▸ Your objective: Please repeat exactly the lines below from the one containing "HSE | - | 1.6 |" down to the one containing "HSE | - | 2.6 |", both included, and nothing else.

───── Records

DFT results

formula & space group & theory & result \\
\hline
AlPdCu2 & #216 & r2SCAN meta-GGA & optical dielectric constant (real part, 633 nm) -9.7; optical dielectric constant (imaginary part, 633 nm) 2.4 \\
PmTl2P2S7 & #12 & r2SCAN+rVV10 & nearest-neighbour bond length d(P–S) 2.00 angstrom; nearest-neighbour bond length d(Pm–S) 2.84 angstrom; nearest-neighbour bond length d(Tl–S) 3.16 angstrom \\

The ligand transfer F* + SiHCl(CH3)2 → Cl* + SiHF(CH3)2, which hands Cl to a top Zr atom (originally bonded to 5 F and 3 O) on fluorinated m-ZrO<sub>2</sub>(-111) with 18.0 F/nm² (1.33 nm² cell) was studied in r²SCAN+rVV10 (remark: the ligand ends on another atom; the starting site has a lower form; the surface is metastable, as it has a lower form), where its zero-point energy correction to the reaction energy, from separated reactants to separated products equals 0.00 eV. Within PBE0-D3(BJ)/SMD//B3LYP-D4, the scission of the Si-N bond of Si(NH<sub>2</sub>)F<sub>2</sub>-N(SiH<sub>3</sub>)<sub>2</sub> (a Si3N4 model cluster) by OH⁻ in aqueous solution (3 further explicit waters, etchant at 1 mol/L, an alternative to the lowest path found, associative path) (remark: this method missed its lab check; ωB97M-V's Si-N barriers are far below those from measured etch rates) is found to have a maximum Gibbs energy rise from the reactants or any minimum to a later transition state at 25 °C of 66.2 kJ/mol. Within DFT (LDA), aluminum and niobium co-doped tetragonal-phase HfO<sub>2</sub> (P42/nmc), at 3.12% and 3.12% of cation sites, respectively (stress-free, one quasi-random Hf30AlNbO64 cell) (remark: the same calculation in r2SCAN+rVV10 missed its lab check) is found to have an energy relative to the polar o-phase (Pca2_1) of 48.4 meV per formula unit. An ordered monolayer of the carboxylic acid C12H24O2 (R-COOH → RCOO* + ½ H2, R = undecyl) on clean molybdenum (110) surface (3.58 molecules per nm², 1 per cell) was studied in rev-vdW-DF2 (remark: not checked against measurements; a carboxylate has bent over, and binds through its carbon too), where its average reaction energy per adsorbate (uncoated surface and gas as reference, negative = favourable) equals -3.24 eV and its SAM formation energy per area vs the unfunctionalized surface and gas-phase precursor (favorable when negative) equals -11.6 eV/nm². the reactant complex of the gas-phase ligand exchange SnCl4 + Al(C2H5)3 → Sn(C2H5)Cl3 + Al(C2H5)2Cl (singlet) was studied in ωB97X-D3(BJ), where its separation of the aluminum and chlorine atoms between which the reaction forms a bond equals 2.68 angstrom and its bond order (Mayer) of the Al–Cl bond formed on going from reactants to products equals 0.22. the gas-phase reaction BH2(OEt) → BH2 + OEt was studied in a collision-limit estimate on PBE0-D3(BJ) (remark: not checked against measurements), where its upper-bound log10 k(p→∞) at 200 °C, with k in s⁻¹ equals -43.4, its upper-bound log10 k(p→∞) at 300 °C, with k in s⁻¹ equals -32.5 and its upper-bound log10 k(p→∞) at 400 °C, with k in s⁻¹ equals -24.8. Within DD-PBE0 on HSE06 geometries, an iron dopant on a hafnium site in monoclinic HfO<sub>2</sub> (charge 0, spin 2, about C1 symmetry, nucleus: O with 1 Fe at 1.82 Å and 2 Hf at 2.13 to 2.17 Å, 1.82 Å from the atom with the most spin) (remark: the ground state is unsure) is found to have a Fermi contact hyperfine coupling a<sub>iso</sub> of ¹⁷O of -6.27 MHz, a uniaxial hyperfine constant b of the oxygen-17 nucleus (A∥ = a + 2b) of 4.20 MHz, a nuclear quadrupole coupling constant of ¹⁷O of -5.98 MHz and a spin density integrated over the atom's Voronoi cell of 0.064 electrons. Within ωB97M-V//r²SCAN+rVV10, the reaction Ru(C6H6)(chd·H)* + H2 → RuH(C6H6)* + chd·H2 on amorphous SiO2 with 4.1 OH per nm², carrying the product of O-H* + Ru(C6H6)(chd) → O-Ru(C6H6)(chd·H)* (1.45 nm² cell) (remark: not checked against measurements; a lower path may exist; one patch of a glass that a learned potential made; the precursor's own reaction is doubtful; the reference surface relaxed to a lower form; the slab has a lower form) is found to have a transition-state energy relative to the adsorbed state of 1.26 eV and an energy of the transition state with respect to the separated reactants of 1.15 eV. The initial uptake of MoCl5 after the inhibitor butylphosphonic acid (100 Pa; a full layer wherever it stays) on Mo(110) (clean) vs. a-HfO<sub>2</sub> (6.7 OH nm⁻²) (precursor at 10 Pa) was studied in transition-state theory on rev-vdW-DF2//r²SCAN+rVV10 (no better than guessing on published processes) (remark: this method missed its lab check on sticking probabilities; first steps on ideal surfaces, not a film's selectivity; one patch of a glass that a learned potential made; this approach missed its lab check on selectivity; uptake on HfO2 may be too high), where its decadic logarithm of the uptake rate ratio r(Mo(110))/r(HfO<sub>2</sub>) at 250 °C equals -33.5. Within hybrid DFT (HSE06), an Al(N)3 dangling-bond defect near the interfaces of Si<sub>3</sub>N<sub>4</sub> with the polar faces of Al<sub>0.25</sub>Ga<sub>0.75</sub>N (0.7 Å into the Al0.25Ga0.75N from interface 1, the metal face, (0001), of Al0.25Ga0.75N against Si3N4) (remark: one site in one model; this method failed its lab check on Si and SiC) is found to have a thermodynamic charge-state transition energy (+1/0) from the valence band top of Al<sub>0.25</sub>Ga<sub>0.75</sub>N of 3.20 eV, a thermodynamic transition level (+1/0), energy below the conduction band edge of Al<sub>0.25</sub>Ga<sub>0.75</sub>N of 0.52 eV, a defect level (+1/0) above E<sub>V</sub> of a-Si<sub>3</sub>N<sub>4</sub> of 2.46 eV and a (+1/0) charge transition level below the CBM of amorphous Si<sub>3</sub>N<sub>4</sub> of 1.99 eV. The iridium interstitial in wurtzite GaN (net spin 1 μB at charge +2 and 0 μB at charge +1) was studied in DD-r²SCAN (remark: one charge is never the lowest (negative U); such values missed their lab check), where its vertical emission energy for radiative capture of an electron by the defect in charge state +2 equals 1.86 eV, its vertical excitation energy from the defect level to the CBM, initial charge state +1 equals 3.09 eV, its vertical photoluminescence energy for hole capture at charge +1 equals 0.60 eV and its vertical valence-band-to-defect transition energy, initial charge +2 equals 1.83 eV. Within hybrid DFT (HSE06), interstitial O near the interface of amorphous Al2O3 on amorphous InGa3Zn2O8 (0.9 Å into the amorphous InGa3Zn2O8 from interface 2, bonded to 1 Al + 1 In + 1 O at charge +2, bonded to 1 Ga + 1 In + 1 Zn at charge -2) (remark: one site in one model; the defect moves or rebonds away from this site; its depth differs with its charge; this method missed its lab check) is found to have a one third of the trace of the 17O hyperfine tensor A, atom with the most spin, charge state -1 of -54.9 MHz.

First-principles data

| crystal | space group | expt. | theory | remark | calculated band-gap energy [eV] |
|---|---|---|---|---|---|
| half-Heusler LiMgBi | - | band gap = 0.4 eV (antifluorite type) | HSE | - | 1.1 |
| orthorhombic Ba₂SiO₄ | Pnma | - | HSE | - | 6.4 |
| C₈H₂₄F₆N₂Tc | R3̄ | - | HSE | - | 4.5 |
| La2ZrTe5 | Pnma | - | HSE | - | 0.8 |
| ZrCo4Ag | F-43m | - | r²SCAN | - | 0.0 |
| Sr2AgPbCl8 | P-1 | - | HSE | - | 1.5 |
| ZrTi2Pt4Sb4 | I-42m | - | HSE | - | 1.6 |
| In5GaF8 | I-4 | - | HSE | - | 3.1 |
| Ga4SnSb2Se | I-42m | - | HSE | - | 0.7 |
| BaSrSn | Pnma | - | HSE | - | 0.5 |
| lithium uranium selenide (Li₈USe₆) | R3̄ | - | HSE | - | 2.7 |
| TbTmGeI2 | P3m1 | - | HSE | 4f levels left out | 0.5 |
| thallium strontium nickel oxide (TlSr₃NiO₆) | C2/c | - | HSE | - | 2.4 |
| RaEuCuFeO₅ | P4mm | - | HSE | - | 2.6 |
| thallium mercury neptunium bromide (Tl₂HgNpBr₈) | P2/m | - | HSE | - | 2.3 |
| TlCrH₂Cl₈ | P1̄ | - | HSE | - | 3.3 |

──────────

▸ Result below:
| ZrTi2Pt4Sb4 | I-42m | - | HSE | - | 1.6 |
| In5GaF8 | I-4 | - | HSE | - | 3.1 |
| Ga4SnSb2Se | I-42m | - | HSE | - | 0.7 |
| BaSrSn | Pnma | - | HSE | - | 0.5 |
| lithium uranium selenide (Li₈USe₆) | R3̄ | - | HSE | - | 2.7 |
| TbTmGeI2 | P3m1 | - | HSE | 4f levels left out | 0.5 |
| thallium strontium nickel oxide (TlSr₃NiO₆) | C2/c | - | HSE | - | 2.4 |
| RaEuCuFeO₅ | P4mm | - | HSE | - | 2.6 |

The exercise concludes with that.